WHAT IS EXPECTED - Your task is to copy the stretch of lines in the records below that begins with the line containing "Cl -8.285 0.015 20.316" and ends with the line containing "Ni -0.729 0.472 30.499", exactly as written, with nothing added.

DATA SHOWN -
Ni -1.606 4.153 35.783
Ni -3.671 5.649 35.783
Y -10.409 7.125 35.783
Ni -5.749 7.141 35.783
Y -1.085 7.164 35.783
Ni -7.814 8.637 35.783
Ni -11.98 0.393 37.024
Ni -7.798 1.941 37.018
Ni -3.695 3.381 37.024
Ni -11.94 4.929 37.018
Ni -7.838 6.37 37.024
Ni -3.655 7.918 37.018
Y -10.4 2.642 38.169
Y -1.08 2.682 38.167
Y -2.115 5.63 38.169
Y -5.222 5.67 38.167
Y -6.258 8.618 38.169
Y -9.365 8.658 38.167
Ni -3.674 1.167 38.318
Ni -5.75 2.661 38.312
Ni -7.817 4.155 38.318
Ni -9.892 5.649 38.312
Ni -11.959 7.143 38.318
Ni -1.607 8.637 38.312
Ni -12.021 0.333 39.553
Ni -7.762 1.997 39.552
Ni -3.736 3.321 39.553
Ni -11.904 4.985 39.552
Ni -7.879 6.309 39.553
Ni -3.619 7.973 39.552
Ni -9.892 1.163 40.373
Ni -11.96 2.661 40.355
Ni -1.607 4.151 40.373
Ni -3.676 5.649 40.355
Ni -5.75 7.139 40.373
Ni -7.818 8.637 40.355
Y -5.327 1.044 40.724
Y -2.018 1.285 40.721
Y -9.47 4.032 40.724
Y -6.161 4.273 40.721
Y -1.185 7.02 40.724
Y -10.303 7.261 40.721

The strained slab of Fd-3m YNi2(110) alone (60 Ni and 30 Y atoms), relaxed in r2SCAN+rVV10:
90
Lattice="0 8.9644 0 -12.4273 0 0 0 0 24" pbc="T T F"
Ni -11.953 0.457 6.559
Ni -7.851 1.895 6.558
Ni -3.67 3.446 6.559
Ni -11.995 4.884 6.558
Ni -7.812 6.434 6.56
Ni -3.709 7.874 6.558
Y -5.323 1.078 7.262
Y -2.053 1.279 7.257
Y -9.469 4.061 7.252
Y -6.198 4.266 7.262
Y -1.183 7.053 7.258
Y -10.338 7.252 7.262
Ni -9.902 1.177 7.703
Ni -11.974 2.671 7.704
Ni -1.618 4.165 7.703
Ni -3.689 5.66 7.705
Ni -5.76 7.154 7.704
Ni -7.831 8.648 7.705
Ni -11.999 0.388 8.813
Ni -7.806 1.968 8.812
Ni -3.714 3.376 8.814
Ni -11.948 4.955 8.812
Ni -7.857 6.364 8.814
Ni -3.663 7.944 8.812
Ni -3.689 1.177 9.971
Y -10.397 2.684 10.006
Ni -5.761 2.672 9.973
Y -1.122 2.66 10.007
Ni -7.831 4.166 9.971
Y -5.263 5.649 10.008
Ni -9.903 5.66 9.973
Y -2.112 5.671 10.007
Ni -11.974 7.154 9.971
Y -9.407 8.638 10.008
Ni -1.618 8.648 9.973
Y -6.256 8.658 10.008
Ni -11.984 0.427 11.246
Ni -7.822 1.928 11.244
Ni -3.699 3.415 11.246
Ni -11.965 4.916 11.244
Ni -7.841 6.403 11.246
Ni -3.68 7.904 11.245
Ni -9.905 1.175 12.466
Y -5.241 1.198 12.465
Y -2.137 1.159 12.465
Ni -11.969 2.671 12.466
Y -6.279 4.147 12.465
Y -9.383 4.186 12.465
Ni -1.62 4.163 12.466
Ni -3.684 5.66 12.466
Y -10.422 7.136 12.465
Ni -5.762 7.152 12.466
Y -1.098 7.174 12.465
Ni -7.827 8.648 12.466
Ni -11.993 0.404 13.707
Ni -7.811 1.951 13.7
Ni -3.708 3.392 13.707
Ni -11.953 4.94 13.7
Ni -7.851 6.38 13.707
Ni -3.668 7.928 13.7
Y -1.093 2.692 14.849
Y -5.236 5.68 14.849
Y -9.378 8.668 14.849
Y -10.413 2.652 14.851
Y -2.128 5.64 14.851
Y -6.271 8.628 14.851
Ni -3.688 1.177 15
Ni -5.763 2.671 14.994
Ni -7.83 4.165 15
Ni -9.905 5.659 14.994
Ni -11.972 7.154 15
Ni -1.62 8.647 14.994
Ni -12.034 0.343 16.235
Ni -7.775 2.007 16.235
Ni -3.749 3.331 16.235
Ni -11.918 4.995 16.235
Ni -7.892 6.32 16.235
Ni -3.633 7.984 16.235
Ni -11.974 2.671 17.037
Ni -3.689 5.659 17.037
Ni -7.831 8.647 17.037
Ni -9.905 1.173 17.056
Ni -1.62 4.161 17.056
Ni -5.763 7.149 17.056
Y -5.34 1.054 17.407
Y -2.031 1.295 17.403
Y -9.483 4.042 17.407
Y -6.174 4.283 17.403
Y -1.198 7.03 17.407
Y -10.316 7.271 17.403

The interface (30 Ca, 60 Cl, 60 Ni and 30 Y atoms), relaxed in r2SCAN+rVV10:
180
Lattice="0 8.9644 0 -12.4273 0 0 0 0 48" pbc="T T F"
Cl -8.287 4.214 6.963
Cl -4.144 4.214 6.963
Cl -0.002 4.214 6.963
Cl -10.357 0.99 8.101
Cl -6.215 0.99 8.101
Cl -2.072 0.99 8.101
Ca -10.358 3.805 8.579
Ca -6.216 3.805 8.579
Ca -2.073 3.805 8.579
Ca -8.287 8.3 8.761
Ca -4.144 8.3 8.761
Ca -0.002 8.3 8.761
Cl -10.356 6.577 9.054
Cl -6.213 6.577 9.054
Cl -2.071 6.577 9.054
Cl -8.286 3.454 10.432
Cl -4.144 3.454 10.432
Cl -0.001 3.454 10.432
Cl -8.285 8.745 11.384
Cl -4.143 8.745 11.384
Cl 0 8.745 11.384
Cl -10.356 5.679 12.855
Cl -6.214 5.679 12.855
Cl -2.071 5.679 12.855
Ca -8.285 3.914 13.135
Ca -4.142 3.914 13.135
Ca 0 3.914 13.135
Ca -10.356 8.396 13.135
Ca -6.214 8.396 13.135
Ca -2.071 8.396 13.135
Cl -10.356 2.15 13.415
Cl -6.214 2.15 13.415
Cl -2.071 2.15 13.415
Cl -8.285 8.192 14.91
Cl -4.142 8.192 14.91
Cl 0 8.192 14.91
Cl -8.285 4.308 15.838
Cl -4.142 4.308 15.838
Cl 0 4.308 15.838
Cl -10.356 1.386 17.334
Cl -6.214 1.386 17.334
Cl -2.071 1.386 17.334
Ca -10.356 4.104 17.613
Ca -6.214 4.104 17.613
Ca -2.071 4.104 17.613
Ca -8.285 8.586 17.613
Ca -4.142 8.586 17.613
Ca 0 8.586 17.613
Cl -10.356 6.821 17.893
Cl -6.214 6.821 17.893
Cl -2.071 6.821 17.893
Cl -8.285 3.899 19.388
Cl -4.142 3.899 19.388
Cl 0 3.899 19.388
Cl -8.285 0.015 20.316
Cl -4.142 0.015 20.316
Cl 0 0.015 20.316
Cl -10.356 6.058 21.812
Cl -6.214 6.058 21.812
Cl -2.071 6.058 21.812
Ca -8.285 4.293 22.091
Ca -4.142 4.293 22.091
Ca 0 4.293 22.091
Ca -10.356 8.775 22.091
Ca -6.214 8.775 22.091
Ca -2.071 8.775 22.091
Cl -10.356 2.528 22.371
Cl -6.214 2.528 22.371
Cl -2.071 2.528 22.371
Cl -0.025 8.365 23.828
Cl -4.161 8.514 23.802
Cl -8.278 8.6 23.923
Cl -12.367 4.937 24.648
Cl -4.202 4.584 24.835
Cl -8.076 4.698 24.781
Cl -10.729 1.523 25.821
Ca -1.906 3.604 25.848
Ca -10.294 4.224 26.213
Cl -2.262 0.991 26.349
Ca -8.373 0.244 26.638
Ca -0.039 8.515 26.599
Ca -6.169 4.277 26.807
Cl -5.788 1.381 27.033
Cl -10.209 6.948 27.062
Cl -1.962 6.532 27.2
Cl -6.614 7.048 27.28
Cl -8.464 3.03 27.746
Cl -12.416 3.801 27.857
Ca -4.087 8.209 27.901
Cl -3.454 3.546 28.005
Ni -0.947 7.472 29.169
Ni -9.057 1.196 29.306
Ni -5.003 4.334 29.346
Y -6.574 2.024 29.888
Y -2.381 5.313 29.894
Y -10.7 8.064 29.937
Y -7.411 7.728 30.064
Y -3.198 2.039 30.331
Y -11.572 4.805 30.257
Ni -0.729 0.472 30.499
Ni -6.953 4.891 30.521
Ni -4.853 6.458 30.5
Ni -2.877 8.033 30.501
Ni -11.094 1.876 30.552
Ni -9.041 3.402 30.571
Ni -4.982 8.798 31.312
Ni -0.758 2.72 31.532
Ni -9.059 5.741 31.458
Ni -0.709 7.133 31.473
Ni -8.986 1.063 31.571
Ni -4.87 4.169 31.616
Ni -6.937 0.406 32.673
Ni -4.872 1.919 32.683
Y -7.423 3.348 32.744
Ni -2.796 3.446 32.721
Ni -0.738 4.928 32.663
Ni -11.092 6.403 32.674
Ni -9.009 7.866 32.689
Y -11.566 0.377 32.763
Y -2.28 0.405 32.816
Y -10.545 3.373 32.806
Y -6.458 6.397 32.777
Y -3.292 6.377 32.769
Ni -4.876 8.647 33.927
Ni -8.987 1.136 33.983
Ni -0.738 2.686 33.988
Ni -4.847 4.137 34.008
Ni -9.031 5.649 33.967
Ni -0.724 7.123 33.959
Ni -0.72 0.416 35.209
Ni -11.082 1.912 35.209
Y -6.418 1.89 35.209
Y -3.315 1.928 35.209
Ni -9.004 3.404 35.209
Y -11.6 4.916 35.209
Ni -6.94 4.9 35.209
Y -2.276 4.878 35.209
Ni -4.862 6.392 35.209
Y -10.561 7.866 35.209
Y -7.457 7.904 35.209
Ni -2.797 7.888 35.209
Ni -8.998 1.145 36.4
Ni -4.855 4.133 36.4
Ni -0.713 7.121 36.4
Ni -0.735 2.669 36.454
Ni -9.019 5.657 36.454
Ni -4.877 8.645 36.454
Y -11.579 0.406 37.633
Y -2.291 0.413 37.639
Y -10.576 3.401 37.639
Y -7.437 3.394 37.633
Y -6.434 6.39 37.639
Y -3.294 6.382 37.633
Ni -6.927 0.41 37.719
Ni -4.862 1.897 37.726
Ni -2.785 3.398 37.719
Ni -0.72 4.886 37.726
Ni -11.069 6.386 37.719
Ni -9.005 7.874 37.726
Ni -8.977 1.119 38.806
Ni -4.834 4.107 38.806
Ni -0.692 7.095 38.806
Ni -0.775 2.731 38.987
Ni -9.06 5.719 38.987
Ni -4.918 8.707 38.987
Ni -0.724 0.406 39.887
Ni -11.081 1.911 39.898
Ni -9.009 3.394 39.887
Ni -6.939 4.899 39.898
Ni -4.867 6.383 39.887
Ni -2.796 7.887 39.898
Y -3.211 1.821 40.276
Y -11.495 4.81 40.276
Y -7.353 7.798 40.276
Y -6.546 2.107 40.383
Y -2.404 5.095 40.383
Y -10.688 8.083 40.383
Ni -9.004 1.168 41.054
Ni -4.861 4.156 41.054
Ni -0.719 7.144 41.054

The strained slab of Fd-3m YNi2(110) alone (60 Ni and 30 Y atoms), relaxed in r2SCAN+rVV10:
90
Lattice="0 8.9644 0 -12.4273 0 0 0 0 25.6" pbc="T T F"
Ni -9.014 1.194 6.925
Ni -4.871 4.185 6.924
Ni -0.727 7.17 6.925
Y -6.566 2.143 7.637
Y -2.421 5.124 7.647
Y -10.703 8.108 7.649
Y -3.242 1.87 7.739
Y -11.526 4.857 7.737
Y -7.379 7.853 7.739
Ni -0.734 0.428 8.126
Ni -11.091 1.93 8.116
Ni -9.021 3.417 8.125
Ni -6.95 4.92 8.115
Ni -4.877 6.406 8.126
Ni -2.806 7.906 8.117
Ni -0.778 2.753 9.038
Ni -9.063 5.742 9.038
Ni -4.919 8.73 9.039
Ni -8.996 1.147 9.175
Ni -4.855 4.135 9.175
Ni -0.712 7.122 9.176
Ni -6.936 0.439 10.281
Ni -4.874 1.925 10.276
Ni -2.794 3.427 10.281
Ni -0.732 4.913 10.277
Ni -11.079 6.415 10.281
Ni -9.017 7.901 10.277
Y -11.593 0.437 10.392
Y -2.307 0.438 10.37
Y -10.592 3.427 10.369
Y -7.45 3.421 10.39
Y -6.452 6.413 10.37
Y -3.31 6.413 10.393
Ni -8.999 1.165 11.581
Ni -0.748 2.689 11.562
Ni -4.857 4.153 11.581
Ni -9.033 5.677 11.562
Ni -0.714 7.141 11.581
Ni -4.891 8.666 11.562
Ni -0.726 0.433 12.81
Ni -11.089 1.929 12.81
Y -6.425 1.906 12.81
Y -3.321 1.945 12.81
Ni -9.011 3.421 12.81
Y -11.606 4.933 12.81
Ni -6.946 4.917 12.81
Y -2.283 4.894 12.81
Ni -4.869 6.409 12.81
Y -10.567 7.883 12.81
Y -7.464 7.921 12.81
Ni -2.804 7.905 12.81
Ni -9.004 1.161 14.001
Ni -4.862 4.149 14.001
Ni -0.719 7.137 14.001
Ni -0.741 2.686 14.055
Ni -9.026 5.674 14.055
Ni -4.883 8.662 14.055
Y -11.586 0.422 15.234
Y -2.298 0.43 15.24
Y -10.583 3.418 15.24
Y -7.443 3.411 15.234
Y -6.44 6.406 15.24
Y -3.301 6.399 15.234
Ni -6.934 0.426 15.321
Ni -4.869 1.914 15.327
Ni -2.791 3.414 15.321
Ni -0.727 4.902 15.327
Ni -11.076 6.403 15.321
Ni -9.011 7.89 15.327
Ni -8.983 1.135 16.407
Ni -4.841 4.124 16.407
Ni -0.699 7.112 16.407
Ni -0.782 2.747 16.588
Ni -9.066 5.735 16.588
Ni -4.924 8.723 16.588
Ni -0.731 0.423 17.488
Ni -11.088 1.927 17.499
Ni -9.015 3.411 17.488
Ni -6.945 4.915 17.499
Ni -4.873 6.399 17.488
Ni -2.803 7.903 17.499
Y -3.217 1.838 17.877
Y -11.502 4.826 17.877
Y -7.36 7.814 17.877
Y -6.553 2.123 17.984
Y -2.41 5.111 17.984
Y -10.695 8.1 17.984
Ni -9.01 1.184 18.656
Ni -4.868 4.172 18.656
Ni -0.725 7.16 18.656

Ti 2.939 12.521 7.39
Ti 0.755 0.232 7.704
Ti 3.626 6.281 7.703
Pd 6.559 12.318 7.656
O 1.523 1.959 7.907
O 4.415 7.985 7.906
O 7.35 14.139 8.002
O 6.137 0.871 8.244
O 1.877 6.908 8.249
O 4.756 13.003 8.255
O 3.757 5.066 12.116
O 6.668 11.153 12.104
O 2.43 17.205 12.118
O 4.094 10.033 12.43
O 1.228 3.986 12.454
O 7.037 16.124 12.46
Ti 2.007 5.655 12.62
Ti 4.935 11.822 12.639
Ti 7.815 17.823 12.631
Ti 5.594 5.531 12.987
Ti 1.421 11.625 12.975
Ti 4.326 17.632 12.981
O 6.746 1.438 13.233
Ti 4.884 2.338 13.229
O 7.368 6.344 13.219
O 2.499 7.495 13.164
O 5.412 13.555 13.182
Ti 3.535 14.472 13.215
O 4.508 0.335 13.257
Ti 1.574 2.092 13.302
Ti 4.478 8.215 13.279
Pd 7.818 8.317 13.309
O 3.183 12.459 13.289
Ti 7.388 14.274 13.289
O 5.711 3.905 13.763
O 1.433 10.029 13.774
O 4.408 16.01 13.764
O 3.215 2.739 13.894
O 6.033 8.912 13.91
O 1.886 14.895 13.891
O 1.884 0.505 14.181
O 4.713 6.583 14.175
O 7.672 12.685 14.178

A (113) slab (72 O, 3 Pd and 33 Ti atoms), relaxed in r2SCAN+U with the first 36 atoms held:
108
Lattice="7.1409 0 0 1.5487 18.1727 0 0 0 22.8483" pbc="T T F"
O 0.89 5.409 6.168
O 3.788 11.47 6.201
O 6.689 17.535 6.177
O 2.445 9.221 6.433
O 6.681 3.195 6.45
O 5.347 15.311 6.462
O 4.176 2.043 6.573
O 7.069 8.073 6.568
O 2.83 14.163 6.593
O 1.158 11.627 7.043
Ti 5.006 3.591 7.111
Ti 1.181 3.797 7.059
O 3.151 4.5 7.129
O 5.385 5.603 7.088
Ti 7.945 9.611 7.114
Ti 4.104 9.841 7.108
Ti 3.653 15.708 7.119
Ti 6.974 15.895 7.073
O 1.813 16.628 7.137
O 4.046 17.736 7.086
O 6.054 10.439 7.161
Ti 4.263 0.403 7.348
Ti 7.142 6.453 7.349
Ti 2.939 12.521 7.39
Ti 0.755 0.232 7.704
Ti 3.626 6.281 7.703
Pd 6.559 12.318 7.656
O 1.523 1.959 7.907
O 4.415 7.985 7.906
O 7.35 14.139 8.002
O 6.137 0.871 8.244
O 1.877 6.908 8.249
O 4.756 13.003 8.255
O 0.535 4.623 8.536
O 3.401 10.673 8.51
O 6.335 16.762 8.539
O 5.122 3.381 8.954
O 0.875 9.411 8.993
O 3.778 15.522 8.962
O 3.791 1.102 9.254
O 6.683 7.148 9.252
O 2.468 13.225 9.263
O 4.1 5.979 9.466
O 7.031 12.076 9.496
O 2.766 18.106 9.465
Ti 2.165 1.714 9.814
Ti 5.636 1.677 9.823
Ti 1.422 7.736 9.841
Ti 5.071 7.75 9.825
Ti 4.308 13.834 9.825
Ti 7.987 13.858 9.825
O 2.551 3.554 10.049
O 5.454 9.614 10.026
O 8.354 15.699 10.073
O 7.34 2.431 10.258
O 3.115 8.458 10.251
O 5.999 14.571 10.293
Ti 0.562 4.268 10.441
Ti 4.235 4.331 10.502
Pd 3.648 10.335 10.499
Ti 6.376 16.408 10.458
Ti 2.896 16.483 10.542
Ti 7.266 10.425 10.572
O 5.768 0.019 10.849
O 1.522 6.043 10.826
O 4.413 12.171 10.875
O 6.093 4.868 11.061
O 1.85 10.986 11.077
O 4.76 17.011 11.086
O 4.758 2.612 11.379
O 7.65 8.63 11.422
O 3.412 14.751 11.395
O 2.233 1.306 11.698
O 5.161 7.357 11.71
O 8.034 13.435 11.72
O 3.757 5.094 12.141
O 6.655 11.186 12.139
O 2.418 17.23 12.167
O 1.209 4.004 12.379
O 4.086 10.071 12.429
O 7.005 16.148 12.394
Ti 1.975 5.752 12.553
Ti 4.888 11.895 12.613
Ti 7.77 17.917 12.59
Ti 5.61 5.565 13
Ti 1.421 11.673 13.021
Ti 4.321 17.691 13.026
Ti 1.566 2.142 13.146
O 2.534 7.521 13.141
O 5.415 13.613 13.133
O 6.758 1.488 13.154
Ti 4.866 2.39 13.219
Ti 4.524 8.231 13.158
Ti 7.369 14.295 13.157
Ti 3.515 14.527 13.231
O 4.516 0.376 13.301
O 7.389 6.365 13.251
Pd 7.846 8.339 13.333
O 3.183 12.509 13.331
O 3.192 2.785 13.809
O 5.709 3.933 13.777
O 6.049 8.934 13.85
O 1.429 10.067 13.794
O 1.854 14.934 13.824
O 4.385 16.056 13.797
O 1.878 0.586 14.145
O 4.749 6.634 14.138
O 7.658 12.75 14.154

A (113) slab with H2O added as an adsorbate (2 H, 73 O, 3 Pd and 33 Ti atoms), relaxed in r2SCAN+U with the first 36 atoms held:
111
Lattice="7.1409 0 0 1.5487 18.1727 0 0 0 22.8483" pbc="T T F"
O 0.89 5.409 6.168
O 3.788 11.47 6.201
O 6.689 17.535 6.177
O 2.445 9.221 6.433
O 6.681 3.195 6.45
O 5.347 15.311 6.462
O 4.176 2.043 6.573
O 7.069 8.073 6.568
O 2.83 14.163 6.593
O 1.158 11.627 7.043
Ti 5.006 3.591 7.111
Ti 1.181 3.797 7.059
O 3.151 4.5 7.129
O 5.385 5.603 7.088
Ti 7.945 9.611 7.114
Ti 4.104 9.841 7.108
Ti 3.653 15.708 7.119
Ti 6.974 15.895 7.073
O 1.813 16.628 7.137
O 4.046 17.736 7.086
O 6.054 10.439 7.161
Ti 4.263 0.403 7.348
Ti 7.142 6.453 7.349
Ti 2.939 12.521 7.39
Ti 0.755 0.232 7.704
Ti 3.626 6.281 7.703
Pd 6.559 12.318 7.656
O 1.523 1.959 7.907
O 4.415 7.985 7.906
O 7.35 14.139 8.002
O 6.137 0.871 8.244
O 1.877 6.908 8.249
O 4.756 13.003 8.255
O 0.535 4.623 8.536
O 3.401 10.673 8.51
O 6.335 16.762 8.539
O 5.123 3.388 8.957
O 0.882 9.4 8.99
O 3.772 15.51 8.957
O 3.791 1.108 9.254
O 6.679 7.143 9.25
O 2.47 13.213 9.273
O 4.101 5.976 9.461
O 7.026 12.083 9.495
O 2.77 18.111 9.462
Ti 2.159 1.706 9.817
Ti 5.629 1.663 9.824
Ti 1.439 7.755 9.839
Ti 5.073 7.765 9.786
Ti 7.99 13.858 9.817
Ti 4.321 13.708 9.904
O 5.468 9.614 10.027
O 2.543 3.557 10.053
O 8.347 15.698 10.068
O 7.337 2.429 10.256
O 3.117 8.452 10.261
O 5.998 14.565 10.302
Ti 0.545 4.262 10.413
Ti 6.371 16.386 10.444
Ti 4.23 4.326 10.495
Pd 3.671 10.348 10.519
Ti 2.921 16.45 10.493
Ti 7.253 10.45 10.58
O 5.772 0.02 10.839
O 1.514 6.025 10.817
O 4.428 12.142 10.927
O 6.091 4.875 11.071
O 1.863 10.98 11.085
O 4.764 17.014 11.079
O 4.755 2.617 11.378
O 7.63 8.618 11.427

RESULT FOR THIS EXERCISE -
Cl -8.285 0.015 20.316
Cl -4.142 0.015 20.316
Cl 0 0.015 20.316
Cl -10.356 6.058 21.812
Cl -6.214 6.058 21.812
Cl -2.071 6.058 21.812
Ca -8.285 4.293 22.091
Ca -4.142 4.293 22.091
Ca 0 4.293 22.091
Ca -10.356 8.775 22.091
Ca -6.214 8.775 22.091
Ca -2.071 8.775 22.091
Cl -10.356 2.528 22.371
Cl -6.214 2.528 22.371
Cl -2.071 2.528 22.371
Cl -0.025 8.365 23.828
Cl -4.161 8.514 23.802
Cl -8.278 8.6 23.923
Cl -12.367 4.937 24.648
Cl -4.202 4.584 24.835
Cl -8.076 4.698 24.781
Cl -10.729 1.523 25.821
Ca -1.906 3.604 25.848
Ca -10.294 4.224 26.213
Cl -2.262 0.991 26.349
Ca -8.373 0.244 26.638
Ca -0.039 8.515 26.599
Ca -6.169 4.277 26.807
Cl -5.788 1.381 27.033
Cl -10.209 6.948 27.062
Cl -1.962 6.532 27.2
Cl -6.614 7.048 27.28
Cl -8.464 3.03 27.746
Cl -12.416 3.801 27.857
Ca -4.087 8.209 27.901
Cl -3.454 3.546 28.005
Ni -0.947 7.472 29.169
Ni -9.057 1.196 29.306
Ni -5.003 4.334 29.346
Y -6.574 2.024 29.888
Y -2.381 5.313 29.894
Y -10.7 8.064 29.937
Y -7.411 7.728 30.064
Y -3.198 2.039 30.331
Y -11.572 4.805 30.257
Ni -0.729 0.472 30.499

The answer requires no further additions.